- _PROBLEM DESCRIPTION_:
Repeat verbatim every line of the material, beginning at the line that holds "Si 4.691 8.964 12.312" and ending at its last line.

--- START ---

Relaxed structures from a DFT study of cyclo[C(CH2CH3)(SiH)CHCHCHCH] adsorbed on Ni-terminated δ-Ni2Si(100) (axes b < a < c)

They can include metastable forms and reference structures, such as a clean host or a free molecule. Learned potentials proposed many of the starting structures, and made any amorphous part.

A slab (C7H10Ni48Si25), relaxed in rev-vdW-DF2 with the first 32 atoms held:
90
Lattice="10.2355 0 0 -0.551 10.2207 0 0 0 25" pbc="T T F"
Ni 0.311 1.679 6
Ni 7.85 4.234 6
Ni 5.154 6.789 6
Ni 2.457 9.344 6
Ni 4.737 0.949 6.646
Ni 2.041 3.504 6.646
Ni 9.58 6.059 6.646
Ni 6.883 8.614 6.646
Si 9.008 0.055 6.872
Si 6.311 2.61 6.872
Si 3.615 5.165 6.872
Si 0.918 7.72 6.872
Si 2.542 1.332 7.232
Si -0.155 3.887 7.232
Si 7.384 6.443 7.232
Si 4.687 8.998 7.232
Ni 8.507 2.226 7.459
Ni 5.81 4.782 7.459
Ni 3.114 7.337 7.459
Ni 0.417 9.892 7.459
Ni 6.777 0.401 8.104
Ni 4.081 2.956 8.104
Ni 1.384 5.511 8.104
Ni 8.923 8.067 8.104
Ni 0.762 2.154 8.508
Ni 8.3 4.709 8.508
Ni 5.604 7.264 8.508
Ni 2.907 9.819 8.508
Ni 9.268 0.329 9.154
Ni 6.571 2.884 9.154
Ni 3.874 5.439 9.154
Ni 1.178 7.994 9.154
Si 2.317 3.772 9.325
Si 9.841 6.333 9.283
Si 7.136 8.905 9.332
Si 4.999 1.224 9.36
Si 6.043 5.056 9.713
Si 8.739 2.475 9.778
Si 3.348 7.564 9.799
Si 0.64 10.138 9.793
Ni 2.787 1.59 9.935
Ni 0.093 4.122 9.881
Ni 7.612 6.711 9.881
Ni 4.923 9.244 9.937
Ni 7.246 0.881 10.568
Ni 4.6 3.487 10.616
Ni 1.807 5.916 10.581
Ni 9.304 8.512 10.583
Ni 7.767 4.25 11
Ni 2.473 9.358 11.041
Ni 0.283 1.695 11.082
Ni 5.169 6.707 11.11
Ni 9.502 5.963 11.46
Ni 4.676 0.88 11.58
Ni 2.072 3.489 11.554
Ni 6.867 8.623 11.565
Si 0.837 7.632 12.029
Si 6.189 2.469 12.186
Si -0.068 3.81 12.166
Si 7.32 6.492 12.158
Si 2.493 1.306 12.261
Si 3.543 5.09 12.303
Ni 3.065 7.298 12.258
Si 4.671 8.944 12.268
Ni 0.376 9.84 12.251
Si 8.379 10.213 12.321
Ni 8.455 2.278 12.407
Ni 5.83 4.755 12.638
Ni 6.715 0.353 12.919
Ni 4.035 2.883 12.925
Ni 1.241 5.517 12.991
Ni 8.94 7.915 12.988
Si 7.916 4.257 13.414
H 6.27 4.429 14.108
C 0.151 5.152 14.732
C 8.635 6.785 14.727
C 8.863 5.274 14.806
C 0.729 6.443 14.81
C -0.355 7.454 14.808
H 0.638 4.261 15.134
H 7.707 7.198 15.132
H 1.709 6.661 15.236
H -0.208 8.448 15.233
H 7.938 2.686 15.716
C 8.358 4.781 16.193
H 7.295 5.064 16.289
H 9.559 2.956 16.38
C 8.511 3.282 16.446
H 8.903 5.352 16.966
H 8.142 3.024 17.449

A slab (C7H10Ni48Si25), relaxed in rev-vdW-DF2 with the first 32 atoms held:
90
Lattice="10.2355 0 0 -0.551 10.2207 0 0 0 25" pbc="T T F"
Ni 0.311 1.679 6
Ni 7.85 4.234 6
Ni 5.154 6.789 6
Ni 2.457 9.344 6
Ni 4.737 0.949 6.646
Ni 2.041 3.504 6.646
Ni 9.58 6.059 6.646
Ni 6.883 8.614 6.646
Si 9.008 0.055 6.872
Si 6.311 2.61 6.872
Si 3.615 5.165 6.872
Si 0.918 7.72 6.872
Si 2.542 1.332 7.232
Si -0.155 3.887 7.232
Si 7.384 6.443 7.232
Si 4.687 8.998 7.232
Ni 8.507 2.226 7.459
Ni 5.81 4.782 7.459
Ni 3.114 7.337 7.459
Ni 0.417 9.892 7.459
Ni 6.777 0.401 8.104
Ni 4.081 2.956 8.104
Ni 1.384 5.511 8.104
Ni 8.923 8.067 8.104
Ni 0.762 2.154 8.508
Ni 8.3 4.709 8.508
Ni 5.604 7.264 8.508
Ni 2.907 9.819 8.508
Ni 9.268 0.329 9.154
Ni 6.571 2.884 9.154
Ni 3.874 5.439 9.154
Ni 1.178 7.994 9.154
Si 4.984 1.208 9.217
Si 2.286 3.793 9.363
Si 9.84 6.335 9.368
Si 7.158 8.874 9.367
Si 8.747 2.466 9.765
Si 6.037 5.036 9.765
Si 3.343 7.571 9.802
Si 0.639 10.134 9.802
Ni 2.769 1.592 9.884
Ni 4.935 9.237 9.885
Ni 0.078 4.138 9.955
Ni 7.622 6.688 9.961
Ni 1.799 5.96 10.538
Ni 9.349 8.505 10.538
Ni 7.277 0.789 10.595
Ni 4.443 3.478 10.595
Ni 7.901 4.285 10.977
Ni 0.303 1.724 11.056
Ni 5.201 6.791 11.052
Ni 2.459 9.345 11.087
Ni 4.688 0.894 11.397
Ni 2.05 3.452 11.61
Ni 9.571 6.049 11.602
Ni 6.832 8.622 11.615
Si 6.243 2.539 11.773
Si 2.528 1.292 12.191
Ni 3.105 7.274 12.25
Si 4.651 8.985 12.196
Ni 0.355 9.877 12.25
Si 8.89 0.016 12.317
Ni 8.448 2.276 12.33
Si -0.139 3.867 12.298
Ni 5.861 4.733 12.325
Si 3.58 5.042 12.318
Si 7.366 6.457 12.308
Si 0.865 7.662 12.326
Ni 1.378 5.474 12.899
Ni 8.889 8.059 12.9
Ni 6.6 0.531 12.998
Ni 4.21 2.779 12.99
Si 7.408 3.787 13.76
H 8.367 4.71 14.468
C 5.462 0.618 14.799
C 4.371 1.618 14.795
C 6.687 1.299 14.939
C 4.933 2.899 14.937
H 3.343 1.351 15.043
C 6.438 2.79 15.124
H 4.737 9.797 15.07
H 7.601 0.846 15.329
H 4.383 3.766 15.307
H 6.944 5.383 16.195
C 6.872 3.223 16.548
H 7.963 3.073 16.63
C 6.524 4.665 16.915
H 5.436 4.825 16.952
H 6.407 2.532 17.276
H 6.926 4.914 17.907

A slab (C7H10Ni48Si25), relaxed in rev-vdW-DF2 with the first 32 atoms held:
90
Lattice="10.2355 0 0 -0.551 10.2207 0 0 0 25" pbc="T T F"
Ni 0.311 1.679 6
Ni 7.85 4.234 6
Ni 5.154 6.789 6
Ni 2.457 9.344 6
Ni 4.737 0.949 6.646
Ni 2.041 3.504 6.646
Ni 9.58 6.059 6.646
Ni 6.883 8.614 6.646
Si 9.008 0.055 6.872
Si 6.311 2.61 6.872
Si 3.615 5.165 6.872
Si 0.918 7.72 6.872
Si 2.542 1.332 7.232
Si -0.155 3.887 7.232
Si 7.384 6.443 7.232
Si 4.687 8.998 7.232
Ni 8.507 2.226 7.459
Ni 5.81 4.782 7.459
Ni 3.114 7.337 7.459
Ni 0.417 9.892 7.459
Ni 6.777 0.401 8.104
Ni 4.081 2.956 8.104
Ni 1.384 5.511 8.104
Ni 8.923 8.067 8.104
Ni 0.762 2.154 8.508
Ni 8.3 4.709 8.508
Ni 5.604 7.264 8.508
Ni 2.907 9.819 8.508
Ni 9.268 0.329 9.154
Ni 6.571 2.884 9.154
Ni 3.874 5.439 9.154
Ni 1.178 7.994 9.154
Si 2.317 3.772 9.325
Si 9.841 6.333 9.279
Si 7.136 8.905 9.333
Si 4.999 1.224 9.359
Si 6.044 5.055 9.716
Si 8.74 2.475 9.777
Si 3.348 7.564 9.799
Si 0.639 10.138 9.794
Ni 2.786 1.589 9.935
Ni 0.093 4.122 9.88
Ni 7.612 6.711 9.88
Ni 4.923 9.244 9.937
Ni 7.249 0.882 10.571
Ni 4.596 3.486 10.612
Ni 1.808 5.916 10.579
Ni 9.303 8.512 10.584
Ni 7.772 4.248 11.005
Ni 2.471 9.357 11.042
Ni 0.278 1.694 11.083
Ni 5.169 6.711 11.107
Ni 9.504 5.966 11.454
Ni 4.675 0.878 11.579
Ni 2.067 3.487 11.554
Ni 6.867 8.622 11.566
Si 0.837 7.632 12.028
Si 6.189 2.467 12.179
Si -0.074 3.81 12.165
Si 7.322 6.489 12.157
Si 2.492 1.305 12.26
Si 3.541 5.088 12.3
Ni 3.064 7.296 12.257
Si 4.67 8.943 12.267
Ni 0.375 9.839 12.251
Si 8.377 10.21 12.325
Ni 8.455 2.274 12.423
Ni 5.829 4.755 12.627
Ni 6.713 0.352 12.921
Ni 4.035 2.882 12.921
Ni 1.238 5.516 12.987
Ni 8.94 7.912 12.99
Si 7.907 4.245 13.425
H 6.258 4.412 14.1
C 0.142 5.143 14.725
C 8.634 6.785 14.735
C 8.856 5.274 14.806
C 0.728 6.43 14.805
C -0.351 7.447 14.807
H 0.617 4.245 15.13
H 7.709 7.205 15.138
H 1.71 6.642 15.234
H -0.196 8.441 15.23
H 8.514 3.626 16.179
C 8.342 4.717 16.168
H 7.248 4.859 16.207
H -0.17 5.181 17.436
C 8.98 5.347 17.409
H 8.806 6.432 17.445
H 8.548 4.907 18.319

A slab (C7H10Ni48Si25), relaxed in rev-vdW-DF2 with the first 32 atoms held:
90
Lattice="10.2355 0 0 -0.551 10.2207 0 0 0 25" pbc="T T F"
Ni 0.311 1.679 6
Ni 7.85 4.234 6
Ni 5.154 6.789 6
Ni 2.457 9.344 6
Ni 4.737 0.949 6.646
Ni 2.041 3.504 6.646
Ni 9.58 6.059 6.646
Ni 6.883 8.614 6.646
Si 9.008 0.055 6.872
Si 6.311 2.61 6.872
Si 3.615 5.165 6.872
Si 0.918 7.72 6.872
Si 2.542 1.332 7.232
Si -0.155 3.887 7.232
Si 7.384 6.443 7.232
Si 4.687 8.998 7.232
Ni 8.507 2.226 7.459
Ni 5.81 4.782 7.459
Ni 3.114 7.337 7.459
Ni 0.417 9.892 7.459
Ni 6.777 0.401 8.104
Ni 4.081 2.956 8.104
Ni 1.384 5.511 8.104
Ni 8.923 8.067 8.104
Ni 0.762 2.154 8.508
Ni 8.3 4.709 8.508
Ni 5.604 7.264 8.508
Ni 2.907 9.819 8.508
Ni 9.268 0.329 9.154
Ni 6.571 2.884 9.154
Ni 3.874 5.439 9.154
Ni 1.178 7.994 9.154
Si 9.825 6.319 9.216
Si 4.998 1.224 9.368
Si 2.316 3.764 9.365
Si 7.128 8.903 9.364
Si 8.737 2.462 9.802
Si 6.032 5.024 9.802
Si 3.354 7.577 9.765
Si 0.644 10.146 9.765
Ni 0.093 4.128 9.884
Ni 7.61 6.703 9.883
Ni 2.779 1.578 9.958
Ni 4.92 9.248 9.958
Ni 7.192 0.85 10.538
Ni 4.506 3.394 10.538
Ni 1.885 5.9 10.595
Ni 9.284 8.588 10.594
Ni 2.506 9.396 10.977
Ni 0.358 1.676 11.054
Ni 7.851 4.236 11.087
Ni 5.148 6.836 11.054
Ni 9.528 6.006 11.396
Ni 4.728 0.939 11.602
Ni 1.989 3.511 11.612
Ni 6.892 8.564 11.611
Si 0.85 7.649 11.771
Ni 8.497 2.164 12.25
Si -0.193 3.873 12.193
Ni 5.748 4.768 12.25
Si 7.37 6.404 12.192
Si 2.522 1.347 12.304
Si 6.257 2.553 12.325
Si 3.495 5.125 12.317
Ni 3.057 7.386 12.329
Si 4.703 8.979 12.303
Ni 0.469 9.839 12.328
Si 8.423 10.154 12.316
Ni 6.771 0.365 12.899
Ni 4.045 2.949 12.899
Ni 1.201 5.637 12.995
Ni 9.056 7.894 12.993
Si 2.02 8.884 13.763
H 2.929 9.841 14.494
C 0.041 5.727 14.792
C 9.203 6.748 14.792
C 1.278 6.381 14.94
C 9.793 8.017 14.939
H -0.156 4.685 15.049
H 8.173 6.499 15.05
C 1.06 7.874 15.124
H 2.183 5.905 15.327
H 9.272 8.897 15.322
C 1.515 8.354 16.525
H 2.609 8.226 16.594
H 1.332 9.441 16.593
H 1.035 6.56 17.681
C 0.836 7.641 17.697
H -0.254 7.781 17.678
H 1.208 8.037 18.653

A slab (C7H10Ni48Si25), relaxed in rev-vdW-DF2 with the first 32 atoms held:
90
Lattice="10.2355 0 0 -0.551 10.2207 0 0 0 25" pbc="T T F"
Ni 0.311 1.679 6
Ni 7.85 4.234 6
Ni 5.154 6.789 6
Ni 2.457 9.344 6
Ni 4.737 0.949 6.646
Ni 2.041 3.504 6.646
Ni 9.58 6.059 6.646
Ni 6.883 8.614 6.646
Si 9.008 0.055 6.872
Si 6.311 2.61 6.872
Si 3.615 5.165 6.872
Si 0.918 7.72 6.872
Si 2.542 1.332 7.232
Si -0.155 3.887 7.232
Si 7.384 6.443 7.232
Si 4.687 8.998 7.232
Ni 8.507 2.226 7.459
Ni 5.81 4.782 7.459
Ni 3.114 7.337 7.459
Ni 0.417 9.892 7.459
Ni 6.777 0.401 8.104
Ni 4.081 2.956 8.104
Ni 1.384 5.511 8.104
Ni 8.923 8.067 8.104
Ni 0.762 2.154 8.508
Ni 8.3 4.709 8.508
Ni 5.604 7.264 8.508
Ni 2.907 9.819 8.508
Ni 9.268 0.329 9.154
Ni 6.571 2.884 9.154
Ni 3.874 5.439 9.154
Ni 1.178 7.994 9.154
Si 2.312 3.768 9.32
Si 9.831 6.325 9.298
Si 7.129 8.894 9.34
Si 4.995 1.216 9.36
Si 0.667 10.159 9.702
Si 8.746 2.475 9.784
Si 6.054 5.033 9.789
Si 3.353 7.595 9.764
Ni 2.781 1.577 9.945
Ni 0.098 4.142 9.904
Ni 7.634 6.71 9.93
Ni 4.913 9.242 9.965
Ni 7.163 0.872 10.513
Ni 4.53 3.386 10.525
Ni 1.865 5.956 10.587
Ni 9.362 8.617 10.639
Ni 7.926 4.306 11.041
Ni 0.348 1.598 11.075
Ni 5.15 6.824 11.062
Ni 2.39 9.371 11.058
Ni 2.006 3.46 11.54
Ni 9.603 6.049 11.532
Ni 4.698 0.897 11.6
Ni 6.89 8.563 11.576
Si 0.871 7.734 11.873
Si 8.962 0.016 12.058
Si 3.589 5.083 12.125
Ni 8.453 2.213 12.196
Si -0.174 3.821 12.216
Ni 5.825 4.742 12.219
Si 2.521 1.306 12.27
Si 6.218 2.517 12.304
Si 7.408 6.424 12.262
Si 4.691 8.964 12.312
Ni 3.101 7.325 12.383
Ni 0.425 9.906 12.74
Ni 6.775 0.35 12.856
Ni 4.029 2.933 12.876
Ni 1.348 5.37 12.963
Ni 8.959 8 13.056
Si 1.777 7.189 14.124
H 1.203 5.651 14.544
H 9.978 1.013 14.645
C -0.499 10.187 14.645
C 8.803 9.064 14.836
C 0.819 9.725 14.824
H 2.219 0.152 15.047
H 7.733 9.186 15.004
C 9.554 7.907 15.112
C 0.775 8.29 15.315
H 9.152 6.983 15.53
H 3.342 7.773 16.437
H 2.953 9.476 16.745
C 1.216 8.143 16.789
C 2.695 8.445 17.026
H 0.989 7.114 17.116
H 0.584 8.813 17.4
H 2.955 8.31 18.085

--- END ---

- _WORKED SOLUTION_:
Si 4.691 8.964 12.312
Ni 3.101 7.325 12.383
Ni 0.425 9.906 12.74
Ni 6.775 0.35 12.856
Ni 4.029 2.933 12.876
Ni 1.348 5.37 12.963
Ni 8.959 8 13.056
Si 1.777 7.189 14.124
H 1.203 5.651 14.544
H 9.978 1.013 14.645
C -0.499 10.187 14.645
C 8.803 9.064 14.836
C 0.819 9.725 14.824
H 2.219 0.152 15.047
H 7.733 9.186 15.004
C 9.554 7.907 15.112
C 0.775 8.29 15.315
H 9.152 6.983 15.53
H 3.342 7.773 16.437
H 2.953 9.476 16.745
C 1.216 8.143 16.789
C 2.695 8.445 17.026
H 0.989 7.114 17.116
H 0.584 8.813 17.4
H 2.955 8.31 18.085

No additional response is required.